## Task brief
Among the records that follow, find the line with "calcium vanadium oxide" and the line with "-11.2 | -6.8 | -3.6 |". Set down those lines and all lines between them exactly, without adding anything.

## Records for this exercise
Calculated properties

bismuth gallium oxide (BiGaO3) [#54], 4f7/2 core orbital of bismuth / hybrid DFT (HSE06) / EB referred to the valence-band maximum (VBM): 155.67 eV
CuGa3P2Se2 [P-4m2], Se 3d5/2 core level / hybrid DFT (HSE06) / EB referred to the valence-band maximum (VBM): 53.43 eV
beta-MoSi2, 2p core orbital of silicon, reference: silicon, in space group 227 / DFT (r2SCAN) / EB referred to the valence-band maximum (VBM): 100.11 eV / XPS binding energy shift: 1.32 eV / initial-state contribution to the core-level shift: 1.47 eV / core-hole screening contribution to the binding energy shift: -0.16 eV
rankinite (Ca3Si2O7), 2p core orbital of silicon, reference: silicon, in space group 227 / DFT (r2SCAN) / EB referred to the valence-band maximum (VBM): 99.11 eV / XPS binding energy shift: 0.32 eV / initial-state contribution to the core-level shift: -1.99 eV / core-hole screening contribution to the binding energy shift: 2.31 eV
gallium aluminum oxide (Ga3AlO6) [#2], 2p3/2 core orbital of aluminum / hybrid DFT (HSE06) / EB referred to the valence-band maximum (VBM): 71.07 eV
calcium vanadium oxide (CaV4O9) [#85], 1s core orbital of oxygen, reference: IrO2, in space group 136 / DFT (r2SCAN) / EB referred to the valence-band maximum (VBM): 530.22 eV / XPS binding energy shift: 0.22 eV / initial-state contribution to the core-level shift: -1.09 eV / core-hole screening contribution to the binding energy shift: 1.32 eV
delafossite AgRhO2 [R-3m], O 1s core level, reference: IrO2, in space group 136 / DFT (r2SCAN) / EB referred to the valence-band maximum (VBM): 529.79 eV / XPS binding energy shift: -0.21 eV / initial-state contribution to the core-level shift: -0.51 eV / core-hole screening contribution to the binding energy shift: 0.30 eV
CdCN2 [#166], 3d5/2 core orbital of cadmium / hybrid DFT (HSE06) / EB referred to the valence-band maximum (VBM): 401.42 eV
| Crystal | System | Functional | Remark | Log10 of an upper bound on the high-pressure rate constant in s⁻¹ (200 °C) | Log10 of an upper bound on the high-pressure rate constant in s⁻¹ (300 °C) | Log10 of an upper bound on the high-pressure rate constant in s⁻¹ (400 °C) |
|---|---|---|---|---|---|---|
| the gas-phase reaction Ti(GeH3)Cl3 → TiCl3 + GeH3 | - | a collision-limit estimate on ωB97M(2)//PBE0-D3(BJ) | not checked against measurements | -0.2 | 2.9 | 5.2 |
| gas-phase reaction Mo(NMe2)6 → Mo(NMe2)5 + NMe2 | - | a collision-limit estimate on ωB97M(2)//PBE0-D3(BJ) | not checked against measurements | -0.8 | 3.2 | 5.9 |
| the gas-phase reaction Hf(nBu)(NMe2)3 → Hf(NMe2)3 + nBu | - | a collision-limit estimate on ωB97M(2)//PBE0-D3(BJ) | not checked against measurements | -15.3 | -9.0 | -4.7 |
| gas-phase reaction CdF → Cd + F | - | a collision-limit estimate on CCSD(T)//PBE0-D3(BJ) | not checked against measurements | -11.2 | -6.8 | -3.6 |
| the gas-phase reaction GeCl2(SMe2) → GeCl2 + Me2S | - | a collision-limit estimate on ωB97M(2)//PBE0-D3(BJ) | not checked against measurements | 9.5 | 10.9 | 11.9 |
| gas-phase reaction Cu(acac)(PEt3) → Cu(acac) + PEt3 | acac: acetylacetonato | a collision-limit estimate on ωB97M(2)//PBE0-D3(BJ) | not checked against measurements | -3.6 | 0.3 | 3.0 |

## Solution for this task
calcium vanadium oxide (CaV4O9) [#85], 1s core orbital of oxygen, reference: IrO2, in space group 136 / DFT (r2SCAN) / EB referred to the valence-band maximum (VBM): 530.22 eV / XPS binding energy shift: 0.22 eV / initial-state contribution to the core-level shift: -1.09 eV / core-hole screening contribution to the binding energy shift: 1.32 eV
delafossite AgRhO2 [R-3m], O 1s core level, reference: IrO2, in space group 136 / DFT (r2SCAN) / EB referred to the valence-band maximum (VBM): 529.79 eV / XPS binding energy shift: -0.21 eV / initial-state contribution to the core-level shift: -0.51 eV / core-hole screening contribution to the binding energy shift: 0.30 eV
CdCN2 [#166], 3d5/2 core orbital of cadmium / hybrid DFT (HSE06) / EB referred to the valence-band maximum (VBM): 401.42 eV
| Crystal | System | Functional | Remark | Log10 of an upper bound on the high-pressure rate constant in s⁻¹ (200 °C) | Log10 of an upper bound on the high-pressure rate constant in s⁻¹ (300 °C) | Log10 of an upper bound on the high-pressure rate constant in s⁻¹ (400 °C) |
|---|---|---|---|---|---|---|
| the gas-phase reaction Ti(GeH3)Cl3 → TiCl3 + GeH3 | - | a collision-limit estimate on ωB97M(2)//PBE0-D3(BJ) | not checked against measurements | -0.2 | 2.9 | 5.2 |
| gas-phase reaction Mo(NMe2)6 → Mo(NMe2)5 + NMe2 | - | a collision-limit estimate on ωB97M(2)//PBE0-D3(BJ) | not checked against measurements | -0.8 | 3.2 | 5.9 |
| the gas-phase reaction Hf(nBu)(NMe2)3 → Hf(NMe2)3 + nBu | - | a collision-limit estimate on ωB97M(2)//PBE0-D3(BJ) | not checked against measurements | -15.3 | -9.0 | -4.7 |
| gas-phase reaction CdF → Cd + F | - | a collision-limit estimate on CCSD(T)//PBE0-D3(BJ) | not checked against measurements | -11.2 | -6.8 | -3.6 |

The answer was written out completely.